- _EXERCISE_
When you reach the line with "junction between PbGe0.75Ti0.25O3" in the listing below, transcribe it and each line after it up to and including the line with "ML-r2SCAN meta-GGA run on CaPtZn", exactly and with nothing else.

- _RECORDS FOR PROCESSING_
------------------------------------------------------------
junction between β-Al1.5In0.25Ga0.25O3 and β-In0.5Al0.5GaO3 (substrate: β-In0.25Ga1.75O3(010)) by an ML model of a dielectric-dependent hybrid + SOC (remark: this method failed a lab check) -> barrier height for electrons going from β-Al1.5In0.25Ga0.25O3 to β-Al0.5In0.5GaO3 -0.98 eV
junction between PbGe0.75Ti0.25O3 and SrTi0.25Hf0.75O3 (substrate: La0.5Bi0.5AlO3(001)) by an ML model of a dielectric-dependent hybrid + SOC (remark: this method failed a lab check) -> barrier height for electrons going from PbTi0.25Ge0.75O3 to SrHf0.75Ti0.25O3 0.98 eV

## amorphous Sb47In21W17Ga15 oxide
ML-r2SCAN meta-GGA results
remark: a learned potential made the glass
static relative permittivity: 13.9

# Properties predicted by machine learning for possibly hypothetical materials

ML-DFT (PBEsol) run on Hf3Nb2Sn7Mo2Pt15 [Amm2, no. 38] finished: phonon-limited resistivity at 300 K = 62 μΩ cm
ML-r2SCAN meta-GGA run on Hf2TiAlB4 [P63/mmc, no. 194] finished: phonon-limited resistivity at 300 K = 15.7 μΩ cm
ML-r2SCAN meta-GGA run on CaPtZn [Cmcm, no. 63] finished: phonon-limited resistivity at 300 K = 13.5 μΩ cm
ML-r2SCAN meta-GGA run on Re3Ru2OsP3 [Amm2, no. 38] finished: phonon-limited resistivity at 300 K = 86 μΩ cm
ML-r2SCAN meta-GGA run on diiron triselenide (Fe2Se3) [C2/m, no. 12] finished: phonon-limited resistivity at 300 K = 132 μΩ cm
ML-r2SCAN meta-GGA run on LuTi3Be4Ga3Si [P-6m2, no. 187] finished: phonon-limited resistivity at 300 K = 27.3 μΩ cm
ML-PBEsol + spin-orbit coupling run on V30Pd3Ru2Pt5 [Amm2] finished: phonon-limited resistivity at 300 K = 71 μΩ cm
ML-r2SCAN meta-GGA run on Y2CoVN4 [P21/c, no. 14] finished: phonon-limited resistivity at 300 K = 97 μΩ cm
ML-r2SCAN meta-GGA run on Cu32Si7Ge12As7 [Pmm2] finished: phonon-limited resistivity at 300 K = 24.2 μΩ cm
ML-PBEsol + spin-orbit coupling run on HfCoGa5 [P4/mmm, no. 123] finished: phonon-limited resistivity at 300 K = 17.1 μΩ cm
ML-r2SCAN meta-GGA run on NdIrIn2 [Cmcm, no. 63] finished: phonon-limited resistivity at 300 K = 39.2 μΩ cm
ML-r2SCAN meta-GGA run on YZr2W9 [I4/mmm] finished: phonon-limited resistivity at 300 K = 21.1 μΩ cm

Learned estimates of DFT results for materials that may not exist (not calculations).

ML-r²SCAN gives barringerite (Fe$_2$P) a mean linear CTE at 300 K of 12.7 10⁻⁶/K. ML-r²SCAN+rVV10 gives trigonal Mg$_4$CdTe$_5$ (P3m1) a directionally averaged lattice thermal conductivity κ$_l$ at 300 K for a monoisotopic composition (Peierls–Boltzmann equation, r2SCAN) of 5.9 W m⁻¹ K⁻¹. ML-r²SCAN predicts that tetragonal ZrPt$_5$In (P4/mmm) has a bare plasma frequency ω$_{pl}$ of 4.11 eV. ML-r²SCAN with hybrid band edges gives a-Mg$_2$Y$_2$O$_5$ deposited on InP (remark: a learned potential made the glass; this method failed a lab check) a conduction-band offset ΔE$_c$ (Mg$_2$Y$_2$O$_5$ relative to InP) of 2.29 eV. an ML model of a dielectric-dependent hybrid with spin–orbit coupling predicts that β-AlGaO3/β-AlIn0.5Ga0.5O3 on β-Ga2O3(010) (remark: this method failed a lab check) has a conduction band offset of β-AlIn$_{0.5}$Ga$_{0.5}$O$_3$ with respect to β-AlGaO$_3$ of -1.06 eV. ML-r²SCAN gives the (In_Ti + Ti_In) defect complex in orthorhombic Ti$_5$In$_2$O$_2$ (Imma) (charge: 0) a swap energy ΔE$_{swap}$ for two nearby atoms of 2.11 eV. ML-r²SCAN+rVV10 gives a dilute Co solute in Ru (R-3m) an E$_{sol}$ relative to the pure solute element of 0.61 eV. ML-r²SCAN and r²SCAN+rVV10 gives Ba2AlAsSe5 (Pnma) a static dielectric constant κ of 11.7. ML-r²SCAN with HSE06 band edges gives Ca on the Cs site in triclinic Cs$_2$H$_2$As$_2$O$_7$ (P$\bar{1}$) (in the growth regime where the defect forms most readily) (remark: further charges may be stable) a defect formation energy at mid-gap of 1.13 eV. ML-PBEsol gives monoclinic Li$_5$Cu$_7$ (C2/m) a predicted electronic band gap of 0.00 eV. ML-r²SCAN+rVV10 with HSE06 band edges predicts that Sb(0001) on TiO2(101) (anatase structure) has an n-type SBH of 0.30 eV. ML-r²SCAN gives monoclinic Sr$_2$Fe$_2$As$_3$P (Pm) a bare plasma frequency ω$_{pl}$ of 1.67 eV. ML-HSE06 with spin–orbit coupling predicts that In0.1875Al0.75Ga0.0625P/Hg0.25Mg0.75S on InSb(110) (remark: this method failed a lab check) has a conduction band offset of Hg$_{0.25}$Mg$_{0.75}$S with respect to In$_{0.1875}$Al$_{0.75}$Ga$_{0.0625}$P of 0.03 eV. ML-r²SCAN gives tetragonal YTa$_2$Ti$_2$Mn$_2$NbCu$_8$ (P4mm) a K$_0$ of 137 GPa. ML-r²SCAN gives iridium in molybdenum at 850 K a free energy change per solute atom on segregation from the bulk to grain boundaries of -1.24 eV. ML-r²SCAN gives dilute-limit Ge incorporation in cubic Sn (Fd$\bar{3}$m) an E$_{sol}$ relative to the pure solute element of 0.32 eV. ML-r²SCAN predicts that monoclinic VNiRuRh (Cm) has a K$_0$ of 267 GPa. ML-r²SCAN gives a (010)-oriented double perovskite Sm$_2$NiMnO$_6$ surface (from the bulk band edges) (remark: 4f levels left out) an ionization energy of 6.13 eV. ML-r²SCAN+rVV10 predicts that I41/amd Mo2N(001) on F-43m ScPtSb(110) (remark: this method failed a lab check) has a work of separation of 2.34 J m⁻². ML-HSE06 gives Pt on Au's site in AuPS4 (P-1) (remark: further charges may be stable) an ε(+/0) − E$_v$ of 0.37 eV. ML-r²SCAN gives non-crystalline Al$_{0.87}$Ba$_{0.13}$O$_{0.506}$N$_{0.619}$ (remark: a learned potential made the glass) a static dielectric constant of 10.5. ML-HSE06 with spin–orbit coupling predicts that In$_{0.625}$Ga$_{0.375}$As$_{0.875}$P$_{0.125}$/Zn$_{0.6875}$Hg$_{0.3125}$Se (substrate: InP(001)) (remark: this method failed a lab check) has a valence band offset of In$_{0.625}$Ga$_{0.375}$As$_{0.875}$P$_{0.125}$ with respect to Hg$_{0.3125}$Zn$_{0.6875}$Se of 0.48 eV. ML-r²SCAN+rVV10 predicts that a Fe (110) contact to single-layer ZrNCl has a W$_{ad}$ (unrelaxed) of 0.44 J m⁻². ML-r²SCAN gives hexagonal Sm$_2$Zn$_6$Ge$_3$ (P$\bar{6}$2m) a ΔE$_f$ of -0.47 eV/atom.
------------------------------------------------------------
- _TASK ANSWER_
junction between PbGe0.75Ti0.25O3 and SrTi0.25Hf0.75O3 (substrate: La0.5Bi0.5AlO3(001)) by an ML model of a dielectric-dependent hybrid + SOC (remark: this method failed a lab check) -> barrier height for electrons going from PbTi0.25Ge0.75O3 to SrHf0.75Ti0.25O3 0.98 eV

## amorphous Sb47In21W17Ga15 oxide
ML-r2SCAN meta-GGA results
remark: a learned potential made the glass
static relative permittivity: 13.9

# Properties predicted by machine learning for possibly hypothetical materials

ML-DFT (PBEsol) run on Hf3Nb2Sn7Mo2Pt15 [Amm2, no. 38] finished: phonon-limited resistivity at 300 K = 62 μΩ cm
ML-r2SCAN meta-GGA run on Hf2TiAlB4 [P63/mmc, no. 194] finished: phonon-limited resistivity at 300 K = 15.7 μΩ cm
ML-r2SCAN meta-GGA run on CaPtZn [Cmcm, no. 63] finished: phonon-limited resistivity at 300 K = 13.5 μΩ cm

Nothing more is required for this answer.